» Required action
When the line containing "According to r²SCAN, the Nb-Ru-In" is found in the data below, copy it and each line after it through the line containing "According to r²SCAN, tungstic", exactly and with no others.

Recorded data:
────────────────────────────────────────

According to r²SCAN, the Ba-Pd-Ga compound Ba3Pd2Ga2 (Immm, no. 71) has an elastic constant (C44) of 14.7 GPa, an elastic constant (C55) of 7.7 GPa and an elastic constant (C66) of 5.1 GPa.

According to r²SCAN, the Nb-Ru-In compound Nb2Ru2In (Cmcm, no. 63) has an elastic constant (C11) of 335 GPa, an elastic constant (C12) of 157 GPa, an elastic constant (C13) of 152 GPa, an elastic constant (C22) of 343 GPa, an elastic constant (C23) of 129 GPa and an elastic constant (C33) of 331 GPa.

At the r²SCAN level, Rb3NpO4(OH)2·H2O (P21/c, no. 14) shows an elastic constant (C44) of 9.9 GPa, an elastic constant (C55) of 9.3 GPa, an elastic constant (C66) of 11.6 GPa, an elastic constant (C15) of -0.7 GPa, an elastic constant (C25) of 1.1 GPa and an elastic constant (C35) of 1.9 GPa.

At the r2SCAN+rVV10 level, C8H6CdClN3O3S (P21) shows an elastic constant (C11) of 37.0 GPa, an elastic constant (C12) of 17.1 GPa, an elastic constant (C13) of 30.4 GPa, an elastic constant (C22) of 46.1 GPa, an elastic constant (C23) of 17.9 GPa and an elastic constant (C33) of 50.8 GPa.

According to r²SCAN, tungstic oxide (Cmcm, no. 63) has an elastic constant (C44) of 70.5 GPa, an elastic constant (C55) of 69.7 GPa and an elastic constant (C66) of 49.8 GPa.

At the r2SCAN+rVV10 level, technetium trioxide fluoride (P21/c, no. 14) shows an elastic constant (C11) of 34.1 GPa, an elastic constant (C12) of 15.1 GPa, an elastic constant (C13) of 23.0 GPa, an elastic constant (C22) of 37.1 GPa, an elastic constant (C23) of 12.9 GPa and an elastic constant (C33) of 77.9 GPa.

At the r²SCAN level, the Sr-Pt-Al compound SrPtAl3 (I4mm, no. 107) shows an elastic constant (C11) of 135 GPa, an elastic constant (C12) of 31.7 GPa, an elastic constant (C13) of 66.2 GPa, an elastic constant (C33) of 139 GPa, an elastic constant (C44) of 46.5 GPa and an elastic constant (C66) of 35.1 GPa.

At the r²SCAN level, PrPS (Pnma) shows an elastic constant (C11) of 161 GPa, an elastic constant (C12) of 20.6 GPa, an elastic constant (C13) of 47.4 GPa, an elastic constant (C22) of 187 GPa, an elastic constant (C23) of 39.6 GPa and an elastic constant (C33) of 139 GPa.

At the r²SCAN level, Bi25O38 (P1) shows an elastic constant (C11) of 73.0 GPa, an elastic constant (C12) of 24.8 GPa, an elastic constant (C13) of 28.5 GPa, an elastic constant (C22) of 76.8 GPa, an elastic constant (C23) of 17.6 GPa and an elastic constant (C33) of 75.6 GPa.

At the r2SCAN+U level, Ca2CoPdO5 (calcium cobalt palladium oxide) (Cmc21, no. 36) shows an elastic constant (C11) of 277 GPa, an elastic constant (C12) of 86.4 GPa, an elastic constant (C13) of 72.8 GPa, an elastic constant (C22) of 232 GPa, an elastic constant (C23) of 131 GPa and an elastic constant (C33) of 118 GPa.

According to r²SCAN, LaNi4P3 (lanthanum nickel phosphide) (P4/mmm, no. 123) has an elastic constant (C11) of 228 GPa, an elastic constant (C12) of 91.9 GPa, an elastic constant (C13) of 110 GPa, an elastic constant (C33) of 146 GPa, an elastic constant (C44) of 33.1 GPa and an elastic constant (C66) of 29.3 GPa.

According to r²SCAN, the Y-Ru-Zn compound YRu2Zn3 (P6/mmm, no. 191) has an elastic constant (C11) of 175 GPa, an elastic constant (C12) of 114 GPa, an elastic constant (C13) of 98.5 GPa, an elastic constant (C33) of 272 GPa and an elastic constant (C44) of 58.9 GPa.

────────────────────────────────────────

» Answer for the task
According to r²SCAN, the Nb-Ru-In compound Nb2Ru2In (Cmcm, no. 63) has an elastic constant (C11) of 335 GPa, an elastic constant (C12) of 157 GPa, an elastic constant (C13) of 152 GPa, an elastic constant (C22) of 343 GPa, an elastic constant (C23) of 129 GPa and an elastic constant (C33) of 331 GPa.

At the r²SCAN level, Rb3NpO4(OH)2·H2O (P21/c, no. 14) shows an elastic constant (C44) of 9.9 GPa, an elastic constant (C55) of 9.3 GPa, an elastic constant (C66) of 11.6 GPa, an elastic constant (C15) of -0.7 GPa, an elastic constant (C25) of 1.1 GPa and an elastic constant (C35) of 1.9 GPa.

At the r2SCAN+rVV10 level, C8H6CdClN3O3S (P21) shows an elastic constant (C11) of 37.0 GPa, an elastic constant (C12) of 17.1 GPa, an elastic constant (C13) of 30.4 GPa, an elastic constant (C22) of 46.1 GPa, an elastic constant (C23) of 17.9 GPa and an elastic constant (C33) of 50.8 GPa.

According to r²SCAN, tungstic oxide (Cmcm, no. 63) has an elastic constant (C44) of 70.5 GPa, an elastic constant (C55) of 69.7 GPa and an elastic constant (C66) of 49.8 GPa.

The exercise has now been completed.